**What is expected**. Return each line of the records below in which the string "magnesium" turns up.

**Task inputs**.
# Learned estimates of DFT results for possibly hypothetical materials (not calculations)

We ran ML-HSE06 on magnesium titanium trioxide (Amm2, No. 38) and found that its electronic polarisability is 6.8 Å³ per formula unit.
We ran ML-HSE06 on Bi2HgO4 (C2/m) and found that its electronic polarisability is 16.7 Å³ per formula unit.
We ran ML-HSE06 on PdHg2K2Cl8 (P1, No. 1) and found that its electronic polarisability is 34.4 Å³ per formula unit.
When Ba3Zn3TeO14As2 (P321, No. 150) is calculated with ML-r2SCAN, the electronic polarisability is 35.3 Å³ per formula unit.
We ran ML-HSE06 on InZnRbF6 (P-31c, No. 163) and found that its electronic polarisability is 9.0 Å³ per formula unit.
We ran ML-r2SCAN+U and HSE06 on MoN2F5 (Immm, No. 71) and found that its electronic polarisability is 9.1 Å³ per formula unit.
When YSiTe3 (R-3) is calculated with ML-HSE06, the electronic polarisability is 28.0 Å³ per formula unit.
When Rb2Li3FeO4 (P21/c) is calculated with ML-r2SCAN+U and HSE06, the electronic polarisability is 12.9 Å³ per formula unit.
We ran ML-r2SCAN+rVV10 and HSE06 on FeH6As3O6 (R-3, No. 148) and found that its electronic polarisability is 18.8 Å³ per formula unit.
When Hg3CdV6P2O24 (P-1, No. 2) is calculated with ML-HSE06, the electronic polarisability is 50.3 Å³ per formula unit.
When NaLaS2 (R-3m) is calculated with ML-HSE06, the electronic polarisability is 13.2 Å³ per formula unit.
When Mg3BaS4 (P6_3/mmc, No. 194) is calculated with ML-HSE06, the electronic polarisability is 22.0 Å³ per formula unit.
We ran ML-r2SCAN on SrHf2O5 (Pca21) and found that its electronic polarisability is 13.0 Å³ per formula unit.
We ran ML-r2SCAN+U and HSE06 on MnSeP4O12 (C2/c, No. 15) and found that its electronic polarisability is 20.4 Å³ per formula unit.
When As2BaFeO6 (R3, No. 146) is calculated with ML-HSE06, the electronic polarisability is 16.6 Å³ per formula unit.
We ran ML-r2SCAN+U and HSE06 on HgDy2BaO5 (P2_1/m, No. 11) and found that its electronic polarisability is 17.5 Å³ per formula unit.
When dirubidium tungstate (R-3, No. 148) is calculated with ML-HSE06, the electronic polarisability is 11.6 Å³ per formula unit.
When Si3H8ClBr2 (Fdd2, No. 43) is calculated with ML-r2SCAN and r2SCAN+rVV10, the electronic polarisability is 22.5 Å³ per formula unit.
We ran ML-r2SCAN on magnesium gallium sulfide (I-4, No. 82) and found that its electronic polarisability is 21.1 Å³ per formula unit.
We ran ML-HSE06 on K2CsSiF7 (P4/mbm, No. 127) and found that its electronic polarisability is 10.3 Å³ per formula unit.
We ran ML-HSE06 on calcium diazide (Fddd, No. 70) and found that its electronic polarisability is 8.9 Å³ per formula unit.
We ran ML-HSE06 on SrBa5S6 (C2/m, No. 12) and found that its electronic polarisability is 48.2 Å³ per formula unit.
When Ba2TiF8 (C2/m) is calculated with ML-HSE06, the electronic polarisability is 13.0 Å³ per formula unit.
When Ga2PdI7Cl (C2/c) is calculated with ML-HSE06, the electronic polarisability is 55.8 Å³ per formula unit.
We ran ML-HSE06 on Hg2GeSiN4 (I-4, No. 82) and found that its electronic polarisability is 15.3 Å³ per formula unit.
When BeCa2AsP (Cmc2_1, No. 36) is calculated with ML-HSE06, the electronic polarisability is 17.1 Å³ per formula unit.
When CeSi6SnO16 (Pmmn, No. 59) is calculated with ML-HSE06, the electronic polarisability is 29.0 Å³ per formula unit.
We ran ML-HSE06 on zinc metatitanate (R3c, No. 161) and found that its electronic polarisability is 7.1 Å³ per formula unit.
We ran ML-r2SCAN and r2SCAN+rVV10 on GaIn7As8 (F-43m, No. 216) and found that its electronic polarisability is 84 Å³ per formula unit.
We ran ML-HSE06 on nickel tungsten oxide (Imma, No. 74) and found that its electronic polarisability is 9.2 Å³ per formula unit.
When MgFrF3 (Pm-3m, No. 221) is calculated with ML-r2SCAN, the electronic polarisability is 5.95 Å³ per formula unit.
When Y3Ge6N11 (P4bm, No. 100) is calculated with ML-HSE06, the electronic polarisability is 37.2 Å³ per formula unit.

**Answer for the task**.
We ran ML-HSE06 on magnesium titanium trioxide (Amm2, No. 38) and found that its electronic polarisability is 6.8 Å³ per formula unit.
We ran ML-r2SCAN on magnesium gallium sulfide (I-4, No. 82) and found that its electronic polarisability is 21.1 Å³ per formula unit.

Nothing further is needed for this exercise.